- YOUR TASK
Word for word, set down every line of the entries below from the line with "scattering 9.0 W/m·K" to the line with "Output of a", including both, and no other line.
── GIVEN ENTRIES ──
compound; symmetry; system; method; remark; result
GaSi2; Pnnm; -; ML-r²SCAN; -; electrical resistivity at 300 K 16 μΩ cm
Na2Si6Sn2P14Pb9; C2/c; -; ML-r²SCAN+rVV10; -; compression modulus 42 GPa
Zn2PtGa; P2_1/m; -; ML-r²SCAN; -; predicted band gap E_g 0.0 eV
TaPt3/diamond(100); -; -; ML-r²SCAN with HSE06 band edges; this method failed a lab check; electron Schottky barrier 4.3 eV
Ga2SiTe; I-42d; Sb substitutional on Te; an ML model of the study of a defect (r²SCAN, against HSE06's band edges); further charges may be stable; defect formation energy E_f (E_F at midgap, most favorable chemical potentials) 0.0 eV
interface between Co(0001) and BP(110); -; -; ML-r²SCAN+rVV10 with HSE06 band edges; -; electron Schottky barrier 1.3 eV
NaLiMg2Zn2Al2Te8; P-4; temperature: 300; ML-r²SCAN; -; isotropic average of the lattice thermal conductivity tensor at 300 K without isotopic disorder (phonon Boltzmann equation, r2SCAN meta-GGA) 4 W/m-K
Cu2MgSi4O12; P-1; -; ML-r²SCAN+U; -; formation energy from the elements -2.4 eV atom⁻¹
amorphous Mg66Ni24B10 oxide; -; -; ML-r²SCAN+rVV10; a learned potential made the glass; formation energy -2.5 eV atom⁻¹
Nb2Co2GaSb; I-42d; -; ML-r²SCAN+rVV10; -; hole effective mass m_p* 1.0 m0
Zn2AgPdHf4; Amm2; -; ML-r²SCAN; -; compression modulus 131 GPa
Ag2GeS3; Cc; (010) surface, from the bulk band edges; ML-HSE; -; ionization potential 6.3 eV
Mn2Rh3Pt3; P222; -; ML-r²SCAN; -; shear modulus 103 GPa
V3Sr4; C2/m; -; ML-r²SCAN, quasi-harmonic to first order; -; α_V/3 at 300 K (r2SCAN) 17 ppm/K
Tl2Rb2Sb2I; Immm; -; ML-r²SCAN+rVV10; -; predicted band gap E_g 0.0 eV
crystalline Be3Ta electrode on a-HfSiO4; -; -; ML-r²SCAN; "a learned potential made the glass; this method failed a lab check"; effective workfunction Φ_eff 4.1 eV
In4Cu4Te6WSe2O2; P-1; -; ML-r²SCAN+rVV10; without LO-TO splitting; highest-frequency Γ mode without LO–TO splitting 611 cm⁻¹
Na2SiO3; Cmc21; Na vacancy; ML-HSE; further charges may be stable; (+/0) donor level above the valence band 0.1 eV
Sn4Te3Se; Cmmm; (100) surface; ML-RPBE; -; hydrogen adsorption energy calculated with the RPBE functional 0.9 eV
Rb3NaB4P8Se28; C2; -; ML-r²SCAN+rVV10; -; hole effective mass m_p* 4 m0
P-6m2 MoP(0001) on Pm-3m KMgF3(100); -; -; ML-r²SCAN+rVV10 with HSE06 band edges; this method failed a lab check; electron Schottky barrier 3.3 eV
Rb2HfF7; C2/c; -; ML-r²SCAN; -; CBM effective mass 22 m0
NiTi4O10; I41/a; (213) surface, from the bulk band edges; ML-r²SCAN; -; ionization potential 7.4 eV
(0001)-oriented GeCl surface; R-3m; -; ML-r²SCAN; -; ionization potential 6.2 eV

A fitted model's guesses for known or invented materials (not first-principles results).

* Rb₂O (I4/m): ML-r2SCAN+rVV10 E_f -1.07 eV atom⁻¹
* Al10VFe4PdRh3 (R-3m): ML-r²SCAN E_f -0.59 eV atom⁻¹
* Li₂In₂AlGe₂As (Imm2): ML-HSE estimated VBM–CBM gap 0.76 eV
* Na₂WCl₄F₂ (C2/m): ML-r2SCAN+U+rVV10 effective hole mass 7.3 m_e
* Sc₂Si₅Rh₅ (P6₃mc): ML-r²SCAN shear elastic modulus 83 GPa
* (101) Gd₂Si₂Pb₉O₁₉ surface (C2/m), from the bulk band edges: ML-r²SCAN ionization energy 5.62 eV
* (001) Al₂BiSb surface (I-42d), from the bulk band edges: ML-r²SCAN ionization energy 4.91 eV
* As₄S₄ (P2₁/c), substitutional iridium on the arsenic site (IrAs): an ML model of the study of a defect (r2SCAN+rVV10, against HSE06's band edges) (remark: further charges may be stable) E_f(defect) at EF = (EV + EC)/2 for the most favorable chemical potentials 2.57 eV
* β-AlGa₀.₇₅In₀.₂₅O₃/β-In₀.₅Al₁.₅O₃, coherently strained to (010)-oriented β-Al₀.₇₅Ga₁.₂₅O₃: an ML model of a dielectric-dependent hybrid+SOC (remark: this method failed a lab check) valence-band edge of β-AlIn₀.₂₅Ga₀.₇₅O₃ above that of β-Al₁.₅In₀.₅O₃ 0.16 eV
* (100) Cu₄OsS₄ surface (I-42m): ML-r²SCAN Ead of H using r²SCAN -0.18 eV
* β-Ga₂O₃/β-Ga₀.₇₅Al₁.₂₅O₃, coherently strained to (001)-oriented β-Ga₂O₃: an ML model of a dielectric-dependent hybrid+SOC (remark: this method failed a lab check) valence-band edge of β-Ga₂O₃ above that of β-Al₁.₂₅Ga₀.₇₅O₃ 0.19 eV
* (011) NaCaAsO₄ surface (Cmcm): ML-r²SCAN ionization energy 5.77 eV
* In₇Ag₁₄Te₃₀Mo (Cc): ML-r2SCAN+rVV10 (remark: without LO-TO splitting) top zone-centre optical mode 200 cm⁻¹
* (110) RaIrCu surface (P2₁3): ML-r²SCAN workfunction 2.12 eV
* Sc₂AlPO₆ (R3), calculated at 300 K: ML-r2SCAN+U κ_lat without phonon-isotope scattering 9.0 W/m·K
* melt-quenched amorphous Ge₁₆Sb₅₃Se₃₁: ML-r2SCAN+rVV10 (remark: a learned potential made the glass) formation energy -0.01 eV atom⁻¹
* Ca₂SiB₂O₇ (P-42₁m): ML-r²SCAN incompressibility 157 GPa
* ThHfFe2H6 (R-3m): ML-r²SCAN E_f -0.34 eV atom⁻¹
* SrO (Fm-3m), substitutional fluorine on the oxygen site (FO): ML-HSE (remark: further charges may be stable) acceptor ionization energy (0/-) 5.14 eV
* Ba₇ScAsP₄O₁₇ (C2): ML-r²SCAN ε(0) 15.4
* Ba₄Zr₃O₁₀ (I4/mmm), vacant oxygen site (VO): ML-HSE (remark: further charges may be stable) (+/0) level relative to the valence band maximum 4.35 eV
* Ca2Si (Pnma), Ca and Si on each other's sites, charge: 0: ML-r²SCAN close anti-site pair energy 4.48 eV
* Ba2LaV3O11 (P21): ML-r²SCAN ε(0) 13.4
* Sn/β-Ga₂O₃ (001): ML-r²SCAN interfacial energy γ 1.07 J/m²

Output of a DFT surrogate (not first-principles results):

With ML-r2SCAN meta-GGA, we obtain for LiSrC₃O₃Cl₃ in C2/c a rigidity modulus of 10.3 GPa. With ML-r²SCAN+D4, we obtain for YTcCoSi₂ in I4̄m2 a rigidity modulus of 82 GPa. Calculations on BiSc3O6 in Ia-3 with ML-r²SCAN+rVV10 yield a rigidity modulus of 69 GPa. Calculations on Ag₂La₁₈Te₂₁ in P3̄ with ML-r²SCAN+rVV10 yield a rigidity modulus of 22.7 GPa. Calculations on La₃V₃Ge₁₄Mo₃ in I4/mmm with ML-r2SCAN meta-GGA yield a rigidity modulus of 84 GPa. Calculations on Sb2GeO5 in P21/c with ML-r2SCAN meta-GGA yield a rigidity modulus of 18.0 GPa. Calculations on Mg₁₅Al₂N₂ in P3m1 with ML-DFT (PBEsol) yield a rigidity modulus of 26.3 GPa. Calculations on CoTiTa₂O₈ in P2₁ with ML-r²SCAN+U yield a rigidity modulus of 89 GPa. Calculations on CsNa₂VS₄ in I4̄2m with ML-r2SCAN meta-GGA yield a rigidity modulus of 9.1 GPa. With ML-r²SCAN+rVV10, we obtain for Ge2BiSbTe4Se4 in C2 a rigidity modulus of 12.2 GPa. With ML-r²SCAN+U, we obtain for Mg₁₄RhVO₁₆ in P4/mmm a rigidity modulus of 124 GPa. With ML-r²SCAN+rVV10, we obtain for RbNaWS₄ in P2₁/m a rigidity modulus of 8.8 GPa.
───
- FINISHED EXERCISE
* Sc₂AlPO₆ (R3), calculated at 300 K: ML-r2SCAN+U κ_lat without phonon-isotope scattering 9.0 W/m·K
* melt-quenched amorphous Ge₁₆Sb₅₃Se₃₁: ML-r2SCAN+rVV10 (remark: a learned potential made the glass) formation energy -0.01 eV atom⁻¹
* Ca₂SiB₂O₇ (P-42₁m): ML-r²SCAN incompressibility 157 GPa
* ThHfFe2H6 (R-3m): ML-r²SCAN E_f -0.34 eV atom⁻¹
* SrO (Fm-3m), substitutional fluorine on the oxygen site (FO): ML-HSE (remark: further charges may be stable) acceptor ionization energy (0/-) 5.14 eV
* Ba₇ScAsP₄O₁₇ (C2): ML-r²SCAN ε(0) 15.4
* Ba₄Zr₃O₁₀ (I4/mmm), vacant oxygen site (VO): ML-HSE (remark: further charges may be stable) (+/0) level relative to the valence band maximum 4.35 eV
* Ca2Si (Pnma), Ca and Si on each other's sites, charge: 0: ML-r²SCAN close anti-site pair energy 4.48 eV
* Ba2LaV3O11 (P21): ML-r²SCAN ε(0) 13.4
* Sn/β-Ga₂O₃ (001): ML-r²SCAN interfacial energy γ 1.07 J/m²

Output of a DFT surrogate (not first-principles results):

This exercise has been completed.